→ **Assignment**
Copy out the first line of the listing and every line after it, exactly, until you have copied the line containing "Bi -2.552 -5.295 16.649".
--- START ---
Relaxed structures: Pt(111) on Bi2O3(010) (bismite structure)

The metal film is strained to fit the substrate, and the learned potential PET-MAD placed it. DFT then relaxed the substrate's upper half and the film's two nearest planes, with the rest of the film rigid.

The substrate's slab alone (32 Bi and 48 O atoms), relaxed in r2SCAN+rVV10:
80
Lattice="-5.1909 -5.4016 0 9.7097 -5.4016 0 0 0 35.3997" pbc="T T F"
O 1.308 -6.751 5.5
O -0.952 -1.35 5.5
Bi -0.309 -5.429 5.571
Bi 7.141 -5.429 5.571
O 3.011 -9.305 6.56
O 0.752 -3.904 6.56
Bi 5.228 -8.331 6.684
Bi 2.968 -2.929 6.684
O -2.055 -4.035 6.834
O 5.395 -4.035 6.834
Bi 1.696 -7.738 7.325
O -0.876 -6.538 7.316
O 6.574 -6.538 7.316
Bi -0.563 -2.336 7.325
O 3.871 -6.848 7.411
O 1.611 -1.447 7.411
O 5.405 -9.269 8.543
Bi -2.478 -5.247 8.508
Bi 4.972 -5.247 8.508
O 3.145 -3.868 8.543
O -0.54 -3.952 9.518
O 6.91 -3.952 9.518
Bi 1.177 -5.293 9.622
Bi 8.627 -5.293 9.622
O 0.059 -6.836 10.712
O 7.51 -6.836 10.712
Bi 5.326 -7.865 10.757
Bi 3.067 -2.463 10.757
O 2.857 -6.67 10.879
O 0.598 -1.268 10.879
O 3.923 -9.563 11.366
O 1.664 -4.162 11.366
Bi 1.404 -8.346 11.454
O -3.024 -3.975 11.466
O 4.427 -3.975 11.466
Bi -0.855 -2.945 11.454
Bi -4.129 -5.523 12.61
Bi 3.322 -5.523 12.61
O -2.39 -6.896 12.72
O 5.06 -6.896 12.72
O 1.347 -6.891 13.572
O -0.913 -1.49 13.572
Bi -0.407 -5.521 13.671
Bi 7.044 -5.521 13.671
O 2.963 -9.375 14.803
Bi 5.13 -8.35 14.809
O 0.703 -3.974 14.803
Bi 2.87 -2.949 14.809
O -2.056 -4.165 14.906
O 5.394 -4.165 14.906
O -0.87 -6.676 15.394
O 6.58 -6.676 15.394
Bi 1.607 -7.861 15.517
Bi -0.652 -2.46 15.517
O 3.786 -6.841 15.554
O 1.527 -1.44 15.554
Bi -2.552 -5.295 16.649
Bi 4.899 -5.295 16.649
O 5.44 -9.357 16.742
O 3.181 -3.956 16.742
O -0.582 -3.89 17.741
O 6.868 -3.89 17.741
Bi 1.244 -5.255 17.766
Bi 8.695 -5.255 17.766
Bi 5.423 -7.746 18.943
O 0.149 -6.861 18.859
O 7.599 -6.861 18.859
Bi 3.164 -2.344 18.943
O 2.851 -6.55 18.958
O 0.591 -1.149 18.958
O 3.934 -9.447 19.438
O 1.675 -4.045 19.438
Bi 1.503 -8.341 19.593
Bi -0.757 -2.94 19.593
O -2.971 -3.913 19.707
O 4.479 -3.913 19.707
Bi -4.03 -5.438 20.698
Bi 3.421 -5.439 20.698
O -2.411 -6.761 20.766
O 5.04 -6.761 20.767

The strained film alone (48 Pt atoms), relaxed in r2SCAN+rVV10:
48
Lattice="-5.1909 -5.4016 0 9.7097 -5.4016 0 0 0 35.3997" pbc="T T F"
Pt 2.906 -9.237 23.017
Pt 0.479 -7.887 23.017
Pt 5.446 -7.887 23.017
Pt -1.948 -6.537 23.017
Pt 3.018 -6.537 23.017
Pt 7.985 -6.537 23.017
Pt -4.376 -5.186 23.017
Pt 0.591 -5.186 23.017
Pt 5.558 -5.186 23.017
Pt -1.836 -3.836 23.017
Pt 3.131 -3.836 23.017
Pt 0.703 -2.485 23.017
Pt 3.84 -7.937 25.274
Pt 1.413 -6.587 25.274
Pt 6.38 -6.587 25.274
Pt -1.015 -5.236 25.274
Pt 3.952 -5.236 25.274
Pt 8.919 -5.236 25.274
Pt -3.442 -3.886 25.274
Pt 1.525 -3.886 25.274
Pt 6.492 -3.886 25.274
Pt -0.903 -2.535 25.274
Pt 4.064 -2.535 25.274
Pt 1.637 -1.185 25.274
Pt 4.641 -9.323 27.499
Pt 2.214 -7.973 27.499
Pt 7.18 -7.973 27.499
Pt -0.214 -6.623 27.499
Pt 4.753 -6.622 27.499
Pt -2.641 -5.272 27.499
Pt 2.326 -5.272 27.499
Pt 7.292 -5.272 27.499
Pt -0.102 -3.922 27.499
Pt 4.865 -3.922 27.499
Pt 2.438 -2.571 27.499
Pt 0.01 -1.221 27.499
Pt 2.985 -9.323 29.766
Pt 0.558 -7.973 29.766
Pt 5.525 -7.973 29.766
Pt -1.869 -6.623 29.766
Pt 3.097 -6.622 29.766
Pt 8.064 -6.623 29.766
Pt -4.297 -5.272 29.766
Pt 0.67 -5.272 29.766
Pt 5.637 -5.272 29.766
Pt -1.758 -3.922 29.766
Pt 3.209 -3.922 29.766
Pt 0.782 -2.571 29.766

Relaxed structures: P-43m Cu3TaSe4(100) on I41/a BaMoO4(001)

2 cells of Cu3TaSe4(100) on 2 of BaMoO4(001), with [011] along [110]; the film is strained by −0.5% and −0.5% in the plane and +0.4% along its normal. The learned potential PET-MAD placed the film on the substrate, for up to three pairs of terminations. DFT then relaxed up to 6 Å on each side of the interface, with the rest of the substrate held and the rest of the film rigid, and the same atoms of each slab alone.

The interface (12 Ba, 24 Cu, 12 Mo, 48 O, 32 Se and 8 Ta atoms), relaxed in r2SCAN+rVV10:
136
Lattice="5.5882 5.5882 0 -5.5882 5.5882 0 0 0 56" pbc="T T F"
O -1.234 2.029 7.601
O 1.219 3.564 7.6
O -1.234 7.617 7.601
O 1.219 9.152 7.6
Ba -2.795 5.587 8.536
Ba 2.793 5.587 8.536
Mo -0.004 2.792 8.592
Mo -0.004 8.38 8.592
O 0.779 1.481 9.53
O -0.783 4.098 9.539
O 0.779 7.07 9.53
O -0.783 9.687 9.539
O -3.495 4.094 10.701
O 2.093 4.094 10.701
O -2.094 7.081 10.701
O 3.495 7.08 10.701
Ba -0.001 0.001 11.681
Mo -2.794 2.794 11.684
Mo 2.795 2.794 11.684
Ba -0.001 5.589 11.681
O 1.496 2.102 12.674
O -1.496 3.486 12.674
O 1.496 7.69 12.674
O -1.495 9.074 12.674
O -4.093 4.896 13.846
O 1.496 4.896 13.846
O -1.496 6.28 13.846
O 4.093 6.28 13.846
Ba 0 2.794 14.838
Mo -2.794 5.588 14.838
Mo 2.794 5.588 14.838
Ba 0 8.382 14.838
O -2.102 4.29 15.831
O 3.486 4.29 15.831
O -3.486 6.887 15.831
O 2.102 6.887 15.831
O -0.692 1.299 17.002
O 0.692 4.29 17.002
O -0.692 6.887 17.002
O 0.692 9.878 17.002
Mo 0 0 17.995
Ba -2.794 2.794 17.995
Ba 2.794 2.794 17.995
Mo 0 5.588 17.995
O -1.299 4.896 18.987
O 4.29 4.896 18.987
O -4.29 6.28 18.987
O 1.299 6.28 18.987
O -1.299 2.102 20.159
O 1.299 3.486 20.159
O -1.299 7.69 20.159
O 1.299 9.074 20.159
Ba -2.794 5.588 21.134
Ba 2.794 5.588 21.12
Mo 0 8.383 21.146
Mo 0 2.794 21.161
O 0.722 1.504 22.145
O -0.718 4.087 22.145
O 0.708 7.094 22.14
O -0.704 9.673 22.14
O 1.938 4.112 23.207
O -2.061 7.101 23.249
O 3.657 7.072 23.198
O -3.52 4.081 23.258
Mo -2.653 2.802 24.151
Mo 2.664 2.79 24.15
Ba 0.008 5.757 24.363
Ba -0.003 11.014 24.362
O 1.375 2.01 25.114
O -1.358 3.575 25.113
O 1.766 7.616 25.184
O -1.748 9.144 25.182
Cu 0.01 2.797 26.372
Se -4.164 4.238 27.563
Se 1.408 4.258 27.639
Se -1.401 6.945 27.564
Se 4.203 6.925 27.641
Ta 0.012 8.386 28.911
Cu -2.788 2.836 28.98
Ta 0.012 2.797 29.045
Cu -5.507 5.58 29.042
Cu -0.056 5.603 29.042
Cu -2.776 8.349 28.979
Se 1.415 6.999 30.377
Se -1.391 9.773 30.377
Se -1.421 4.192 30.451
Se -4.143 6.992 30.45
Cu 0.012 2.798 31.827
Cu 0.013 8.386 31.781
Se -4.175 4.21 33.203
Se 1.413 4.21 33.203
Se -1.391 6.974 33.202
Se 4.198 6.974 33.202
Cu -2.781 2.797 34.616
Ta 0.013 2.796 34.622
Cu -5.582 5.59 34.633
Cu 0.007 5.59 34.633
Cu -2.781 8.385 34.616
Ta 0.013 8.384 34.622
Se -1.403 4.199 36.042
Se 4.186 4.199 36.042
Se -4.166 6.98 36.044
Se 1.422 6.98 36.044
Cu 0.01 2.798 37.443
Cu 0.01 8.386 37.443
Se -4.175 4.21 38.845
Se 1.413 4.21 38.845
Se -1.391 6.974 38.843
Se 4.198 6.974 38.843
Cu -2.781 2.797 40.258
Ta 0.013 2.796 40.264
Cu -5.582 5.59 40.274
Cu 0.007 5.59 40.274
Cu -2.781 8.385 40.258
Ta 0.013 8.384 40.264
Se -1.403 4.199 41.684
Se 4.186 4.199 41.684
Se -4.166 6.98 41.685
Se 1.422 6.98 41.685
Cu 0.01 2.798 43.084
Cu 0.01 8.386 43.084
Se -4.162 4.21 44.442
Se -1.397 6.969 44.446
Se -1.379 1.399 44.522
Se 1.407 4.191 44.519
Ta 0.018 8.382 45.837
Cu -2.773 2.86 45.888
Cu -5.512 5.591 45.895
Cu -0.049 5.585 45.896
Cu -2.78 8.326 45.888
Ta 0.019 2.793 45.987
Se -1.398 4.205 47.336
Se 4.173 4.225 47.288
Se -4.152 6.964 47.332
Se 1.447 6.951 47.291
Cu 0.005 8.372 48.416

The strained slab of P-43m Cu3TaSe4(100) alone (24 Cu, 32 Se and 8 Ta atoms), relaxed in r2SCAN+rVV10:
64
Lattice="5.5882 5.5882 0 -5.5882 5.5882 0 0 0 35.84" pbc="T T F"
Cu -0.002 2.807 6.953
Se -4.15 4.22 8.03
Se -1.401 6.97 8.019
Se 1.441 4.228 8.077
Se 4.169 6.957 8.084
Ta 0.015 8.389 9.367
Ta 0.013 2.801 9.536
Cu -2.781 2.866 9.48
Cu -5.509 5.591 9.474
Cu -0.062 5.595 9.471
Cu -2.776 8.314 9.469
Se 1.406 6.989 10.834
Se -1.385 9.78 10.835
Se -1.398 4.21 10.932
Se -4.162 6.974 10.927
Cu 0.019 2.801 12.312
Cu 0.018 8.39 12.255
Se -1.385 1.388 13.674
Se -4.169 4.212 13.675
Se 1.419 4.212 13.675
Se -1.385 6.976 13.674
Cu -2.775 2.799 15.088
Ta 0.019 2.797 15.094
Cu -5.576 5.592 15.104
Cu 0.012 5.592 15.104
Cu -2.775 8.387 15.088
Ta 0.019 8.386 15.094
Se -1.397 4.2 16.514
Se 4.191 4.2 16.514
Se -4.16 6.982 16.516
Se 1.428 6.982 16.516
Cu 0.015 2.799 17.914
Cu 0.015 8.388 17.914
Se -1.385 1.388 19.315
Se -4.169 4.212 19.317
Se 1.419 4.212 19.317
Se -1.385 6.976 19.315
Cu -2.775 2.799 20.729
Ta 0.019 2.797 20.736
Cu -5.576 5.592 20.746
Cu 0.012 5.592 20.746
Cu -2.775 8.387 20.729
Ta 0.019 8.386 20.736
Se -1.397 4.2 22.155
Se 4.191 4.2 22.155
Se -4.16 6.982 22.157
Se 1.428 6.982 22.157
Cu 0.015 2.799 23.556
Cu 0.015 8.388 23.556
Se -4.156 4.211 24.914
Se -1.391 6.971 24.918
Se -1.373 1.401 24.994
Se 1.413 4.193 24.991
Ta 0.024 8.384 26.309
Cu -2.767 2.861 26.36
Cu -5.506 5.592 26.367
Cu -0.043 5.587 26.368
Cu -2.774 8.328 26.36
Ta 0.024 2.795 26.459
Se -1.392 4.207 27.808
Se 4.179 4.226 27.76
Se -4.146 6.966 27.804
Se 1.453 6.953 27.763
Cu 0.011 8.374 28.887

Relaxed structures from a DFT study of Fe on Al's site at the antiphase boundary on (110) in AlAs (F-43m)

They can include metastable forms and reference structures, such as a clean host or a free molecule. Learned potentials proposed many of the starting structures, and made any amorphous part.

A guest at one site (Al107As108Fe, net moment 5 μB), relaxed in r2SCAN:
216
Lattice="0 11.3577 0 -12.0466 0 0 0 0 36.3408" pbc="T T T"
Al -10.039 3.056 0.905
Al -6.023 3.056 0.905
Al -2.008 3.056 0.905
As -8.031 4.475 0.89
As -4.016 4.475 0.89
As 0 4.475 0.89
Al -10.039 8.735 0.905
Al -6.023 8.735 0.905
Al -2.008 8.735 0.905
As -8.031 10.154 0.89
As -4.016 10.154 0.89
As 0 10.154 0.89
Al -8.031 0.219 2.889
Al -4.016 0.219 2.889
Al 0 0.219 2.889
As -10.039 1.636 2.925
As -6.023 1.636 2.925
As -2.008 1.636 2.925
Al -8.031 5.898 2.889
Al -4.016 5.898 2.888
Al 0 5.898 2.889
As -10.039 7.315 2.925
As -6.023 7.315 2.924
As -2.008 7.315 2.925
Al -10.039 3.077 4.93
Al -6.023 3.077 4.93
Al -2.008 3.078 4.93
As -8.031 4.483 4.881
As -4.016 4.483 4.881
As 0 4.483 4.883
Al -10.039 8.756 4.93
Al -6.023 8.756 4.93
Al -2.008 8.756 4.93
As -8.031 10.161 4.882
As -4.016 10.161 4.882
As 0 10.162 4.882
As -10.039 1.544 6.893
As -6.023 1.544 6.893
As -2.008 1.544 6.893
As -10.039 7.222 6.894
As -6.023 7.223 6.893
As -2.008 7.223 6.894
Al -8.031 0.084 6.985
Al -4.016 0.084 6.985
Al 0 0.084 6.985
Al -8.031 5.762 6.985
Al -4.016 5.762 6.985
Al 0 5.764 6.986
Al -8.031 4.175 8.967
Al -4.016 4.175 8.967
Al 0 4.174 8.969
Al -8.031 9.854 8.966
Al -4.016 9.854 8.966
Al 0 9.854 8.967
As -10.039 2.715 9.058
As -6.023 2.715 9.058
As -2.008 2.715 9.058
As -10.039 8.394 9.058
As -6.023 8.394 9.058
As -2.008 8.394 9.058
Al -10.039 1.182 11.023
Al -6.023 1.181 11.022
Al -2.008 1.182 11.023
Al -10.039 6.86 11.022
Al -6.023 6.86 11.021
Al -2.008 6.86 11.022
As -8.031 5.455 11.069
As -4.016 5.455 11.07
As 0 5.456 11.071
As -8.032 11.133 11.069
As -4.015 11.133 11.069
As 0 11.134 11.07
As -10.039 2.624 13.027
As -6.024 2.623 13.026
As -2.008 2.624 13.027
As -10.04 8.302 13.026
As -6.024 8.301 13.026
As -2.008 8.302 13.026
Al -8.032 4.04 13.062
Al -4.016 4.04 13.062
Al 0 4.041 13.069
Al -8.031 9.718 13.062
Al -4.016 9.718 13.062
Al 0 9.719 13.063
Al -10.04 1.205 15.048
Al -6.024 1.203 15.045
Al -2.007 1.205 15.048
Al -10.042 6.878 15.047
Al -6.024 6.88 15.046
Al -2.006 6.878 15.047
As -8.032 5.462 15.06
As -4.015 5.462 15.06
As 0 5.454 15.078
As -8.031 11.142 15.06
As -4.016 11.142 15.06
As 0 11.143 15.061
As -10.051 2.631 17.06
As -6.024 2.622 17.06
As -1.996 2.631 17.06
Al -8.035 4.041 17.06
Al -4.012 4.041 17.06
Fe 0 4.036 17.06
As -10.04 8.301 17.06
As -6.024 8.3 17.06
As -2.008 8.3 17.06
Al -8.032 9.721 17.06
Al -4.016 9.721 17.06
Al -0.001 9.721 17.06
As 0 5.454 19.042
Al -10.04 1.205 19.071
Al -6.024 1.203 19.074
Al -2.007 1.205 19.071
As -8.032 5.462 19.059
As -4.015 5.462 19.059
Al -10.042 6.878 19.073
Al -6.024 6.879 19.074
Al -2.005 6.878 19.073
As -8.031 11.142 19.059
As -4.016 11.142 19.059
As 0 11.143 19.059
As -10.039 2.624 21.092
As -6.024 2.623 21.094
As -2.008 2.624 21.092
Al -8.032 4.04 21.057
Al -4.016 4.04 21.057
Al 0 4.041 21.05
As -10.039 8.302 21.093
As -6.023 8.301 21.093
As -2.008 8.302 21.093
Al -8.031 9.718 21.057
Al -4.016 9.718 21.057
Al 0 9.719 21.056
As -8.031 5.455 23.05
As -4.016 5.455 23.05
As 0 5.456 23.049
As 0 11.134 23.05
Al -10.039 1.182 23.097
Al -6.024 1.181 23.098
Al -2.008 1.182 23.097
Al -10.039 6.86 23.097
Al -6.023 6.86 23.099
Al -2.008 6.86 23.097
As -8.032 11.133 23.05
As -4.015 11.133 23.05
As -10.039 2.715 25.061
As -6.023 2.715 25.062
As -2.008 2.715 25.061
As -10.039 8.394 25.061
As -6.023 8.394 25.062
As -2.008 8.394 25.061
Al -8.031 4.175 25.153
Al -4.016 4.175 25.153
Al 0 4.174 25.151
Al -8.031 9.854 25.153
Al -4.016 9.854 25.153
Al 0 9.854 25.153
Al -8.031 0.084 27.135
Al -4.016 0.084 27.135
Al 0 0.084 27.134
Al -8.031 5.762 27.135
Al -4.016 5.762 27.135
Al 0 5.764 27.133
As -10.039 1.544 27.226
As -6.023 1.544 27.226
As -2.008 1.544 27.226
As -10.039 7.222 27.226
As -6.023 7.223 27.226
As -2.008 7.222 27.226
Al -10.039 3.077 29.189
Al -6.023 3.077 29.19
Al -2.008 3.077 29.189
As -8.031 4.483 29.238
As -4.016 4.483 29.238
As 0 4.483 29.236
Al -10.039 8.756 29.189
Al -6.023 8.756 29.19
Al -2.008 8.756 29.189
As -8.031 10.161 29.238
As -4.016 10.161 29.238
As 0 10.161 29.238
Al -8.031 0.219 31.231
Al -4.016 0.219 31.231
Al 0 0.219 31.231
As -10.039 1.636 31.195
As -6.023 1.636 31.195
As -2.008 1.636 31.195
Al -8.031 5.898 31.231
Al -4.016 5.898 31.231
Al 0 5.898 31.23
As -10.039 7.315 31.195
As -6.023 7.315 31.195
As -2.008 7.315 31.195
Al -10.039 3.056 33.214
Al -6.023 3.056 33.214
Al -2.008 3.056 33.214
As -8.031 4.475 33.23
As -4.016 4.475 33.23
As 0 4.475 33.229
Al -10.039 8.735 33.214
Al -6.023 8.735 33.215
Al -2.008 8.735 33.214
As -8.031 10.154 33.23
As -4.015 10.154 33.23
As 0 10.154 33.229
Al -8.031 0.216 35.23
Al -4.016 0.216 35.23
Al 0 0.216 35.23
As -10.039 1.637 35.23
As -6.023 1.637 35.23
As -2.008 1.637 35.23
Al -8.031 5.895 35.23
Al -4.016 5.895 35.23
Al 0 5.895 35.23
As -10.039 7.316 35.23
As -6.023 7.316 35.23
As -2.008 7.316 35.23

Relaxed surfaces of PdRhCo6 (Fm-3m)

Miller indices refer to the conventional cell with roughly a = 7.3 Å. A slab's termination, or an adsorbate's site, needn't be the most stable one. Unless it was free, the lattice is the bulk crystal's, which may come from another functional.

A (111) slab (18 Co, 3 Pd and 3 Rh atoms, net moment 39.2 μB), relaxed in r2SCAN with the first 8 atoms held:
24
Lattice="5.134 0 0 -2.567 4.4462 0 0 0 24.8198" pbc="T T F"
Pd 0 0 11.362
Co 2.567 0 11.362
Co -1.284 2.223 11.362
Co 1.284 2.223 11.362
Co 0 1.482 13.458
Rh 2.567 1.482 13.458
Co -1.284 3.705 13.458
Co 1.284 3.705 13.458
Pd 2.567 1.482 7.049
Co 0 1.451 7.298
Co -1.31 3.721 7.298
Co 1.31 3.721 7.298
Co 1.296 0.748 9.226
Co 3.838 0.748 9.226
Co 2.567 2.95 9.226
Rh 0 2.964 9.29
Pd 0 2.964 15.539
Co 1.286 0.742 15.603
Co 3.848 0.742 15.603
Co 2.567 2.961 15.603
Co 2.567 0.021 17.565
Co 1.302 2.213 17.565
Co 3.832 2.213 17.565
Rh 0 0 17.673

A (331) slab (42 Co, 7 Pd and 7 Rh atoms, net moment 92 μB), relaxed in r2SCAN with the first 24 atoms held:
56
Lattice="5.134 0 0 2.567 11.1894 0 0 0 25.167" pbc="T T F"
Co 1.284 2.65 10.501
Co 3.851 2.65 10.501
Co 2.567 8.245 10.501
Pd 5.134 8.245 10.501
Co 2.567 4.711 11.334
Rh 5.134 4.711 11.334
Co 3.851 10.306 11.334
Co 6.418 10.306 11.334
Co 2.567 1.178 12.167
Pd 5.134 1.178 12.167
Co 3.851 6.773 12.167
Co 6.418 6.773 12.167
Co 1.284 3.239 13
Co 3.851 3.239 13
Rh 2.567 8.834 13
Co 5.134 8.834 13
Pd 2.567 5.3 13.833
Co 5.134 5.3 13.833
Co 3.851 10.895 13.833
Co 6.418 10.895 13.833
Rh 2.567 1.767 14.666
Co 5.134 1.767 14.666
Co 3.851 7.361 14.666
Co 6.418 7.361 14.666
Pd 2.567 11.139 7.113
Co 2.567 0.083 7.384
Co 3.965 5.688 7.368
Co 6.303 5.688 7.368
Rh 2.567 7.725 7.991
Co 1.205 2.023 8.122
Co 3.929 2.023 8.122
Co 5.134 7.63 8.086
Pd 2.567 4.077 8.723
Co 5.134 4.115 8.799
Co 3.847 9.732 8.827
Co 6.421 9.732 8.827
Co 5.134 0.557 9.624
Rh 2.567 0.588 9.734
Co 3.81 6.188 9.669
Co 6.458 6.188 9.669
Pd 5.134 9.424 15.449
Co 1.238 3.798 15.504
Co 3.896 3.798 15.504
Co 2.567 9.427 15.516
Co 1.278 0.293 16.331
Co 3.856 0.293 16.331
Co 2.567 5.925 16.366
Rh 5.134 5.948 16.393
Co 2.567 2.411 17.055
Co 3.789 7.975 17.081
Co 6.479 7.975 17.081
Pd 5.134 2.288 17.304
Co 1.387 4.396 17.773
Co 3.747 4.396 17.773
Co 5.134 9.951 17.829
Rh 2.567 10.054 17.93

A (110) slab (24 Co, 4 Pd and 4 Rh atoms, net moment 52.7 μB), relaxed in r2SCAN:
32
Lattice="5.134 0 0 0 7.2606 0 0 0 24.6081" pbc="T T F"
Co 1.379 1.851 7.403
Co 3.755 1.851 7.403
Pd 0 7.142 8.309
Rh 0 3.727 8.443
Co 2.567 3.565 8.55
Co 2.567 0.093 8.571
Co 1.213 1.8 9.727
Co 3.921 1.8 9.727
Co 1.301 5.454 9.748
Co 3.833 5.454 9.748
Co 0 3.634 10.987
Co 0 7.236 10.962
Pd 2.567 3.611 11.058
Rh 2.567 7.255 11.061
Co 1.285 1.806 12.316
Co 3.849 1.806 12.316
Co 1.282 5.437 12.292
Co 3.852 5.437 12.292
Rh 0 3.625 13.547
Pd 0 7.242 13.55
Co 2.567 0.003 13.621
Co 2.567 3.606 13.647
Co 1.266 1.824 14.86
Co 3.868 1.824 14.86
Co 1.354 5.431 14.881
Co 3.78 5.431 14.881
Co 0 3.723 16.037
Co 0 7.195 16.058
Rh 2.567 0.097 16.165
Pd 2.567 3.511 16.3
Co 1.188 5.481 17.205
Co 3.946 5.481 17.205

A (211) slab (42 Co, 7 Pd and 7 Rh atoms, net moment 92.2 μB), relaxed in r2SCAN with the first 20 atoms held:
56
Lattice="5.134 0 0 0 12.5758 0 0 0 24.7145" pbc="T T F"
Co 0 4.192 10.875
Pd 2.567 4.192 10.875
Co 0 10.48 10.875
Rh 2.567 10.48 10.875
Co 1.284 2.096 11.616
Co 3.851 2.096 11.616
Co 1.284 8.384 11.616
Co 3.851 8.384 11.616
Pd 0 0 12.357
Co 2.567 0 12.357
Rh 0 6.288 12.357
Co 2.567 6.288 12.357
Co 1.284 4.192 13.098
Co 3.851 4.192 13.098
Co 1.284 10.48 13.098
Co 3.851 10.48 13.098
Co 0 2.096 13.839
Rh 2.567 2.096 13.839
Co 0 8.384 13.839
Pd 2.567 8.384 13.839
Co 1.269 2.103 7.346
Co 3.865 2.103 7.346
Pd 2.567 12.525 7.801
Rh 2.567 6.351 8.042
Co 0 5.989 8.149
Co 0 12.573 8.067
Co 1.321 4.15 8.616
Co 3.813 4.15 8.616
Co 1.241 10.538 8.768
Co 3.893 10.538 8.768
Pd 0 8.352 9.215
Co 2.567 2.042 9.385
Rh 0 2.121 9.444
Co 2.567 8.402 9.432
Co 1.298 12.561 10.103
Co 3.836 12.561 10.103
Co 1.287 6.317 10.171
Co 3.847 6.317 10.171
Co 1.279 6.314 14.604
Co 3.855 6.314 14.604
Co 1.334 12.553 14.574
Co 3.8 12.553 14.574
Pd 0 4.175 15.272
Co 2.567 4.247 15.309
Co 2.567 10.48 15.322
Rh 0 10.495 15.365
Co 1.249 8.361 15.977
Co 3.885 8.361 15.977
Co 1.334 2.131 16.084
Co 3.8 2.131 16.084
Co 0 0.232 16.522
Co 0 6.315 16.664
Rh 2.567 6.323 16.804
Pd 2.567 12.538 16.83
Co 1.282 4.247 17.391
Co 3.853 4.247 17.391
--- END ---
→ **Written reply**
Relaxed structures: Pt(111) on Bi2O3(010) (bismite structure)

The metal film is strained to fit the substrate, and the learned potential PET-MAD placed it. DFT then relaxed the substrate's upper half and the film's two nearest planes, with the rest of the film rigid.

The substrate's slab alone (32 Bi and 48 O atoms), relaxed in r2SCAN+rVV10:
80
Lattice="-5.1909 -5.4016 0 9.7097 -5.4016 0 0 0 35.3997" pbc="T T F"
O 1.308 -6.751 5.5
O -0.952 -1.35 5.5
Bi -0.309 -5.429 5.571
Bi 7.141 -5.429 5.571
O 3.011 -9.305 6.56
O 0.752 -3.904 6.56
Bi 5.228 -8.331 6.684
Bi 2.968 -2.929 6.684
O -2.055 -4.035 6.834
O 5.395 -4.035 6.834
Bi 1.696 -7.738 7.325
O -0.876 -6.538 7.316
O 6.574 -6.538 7.316
Bi -0.563 -2.336 7.325
O 3.871 -6.848 7.411
O 1.611 -1.447 7.411
O 5.405 -9.269 8.543
Bi -2.478 -5.247 8.508
Bi 4.972 -5.247 8.508
O 3.145 -3.868 8.543
O -0.54 -3.952 9.518
O 6.91 -3.952 9.518
Bi 1.177 -5.293 9.622
Bi 8.627 -5.293 9.622
O 0.059 -6.836 10.712
O 7.51 -6.836 10.712
Bi 5.326 -7.865 10.757
Bi 3.067 -2.463 10.757
O 2.857 -6.67 10.879
O 0.598 -1.268 10.879
O 3.923 -9.563 11.366
O 1.664 -4.162 11.366
Bi 1.404 -8.346 11.454
O -3.024 -3.975 11.466
O 4.427 -3.975 11.466
Bi -0.855 -2.945 11.454
Bi -4.129 -5.523 12.61
Bi 3.322 -5.523 12.61
O -2.39 -6.896 12.72
O 5.06 -6.896 12.72
O 1.347 -6.891 13.572
O -0.913 -1.49 13.572
Bi -0.407 -5.521 13.671
Bi 7.044 -5.521 13.671
O 2.963 -9.375 14.803
Bi 5.13 -8.35 14.809
O 0.703 -3.974 14.803
Bi 2.87 -2.949 14.809
O -2.056 -4.165 14.906
O 5.394 -4.165 14.906
O -0.87 -6.676 15.394
O 6.58 -6.676 15.394
Bi 1.607 -7.861 15.517
Bi -0.652 -2.46 15.517
O 3.786 -6.841 15.554
O 1.527 -1.44 15.554
Bi -2.552 -5.295 16.649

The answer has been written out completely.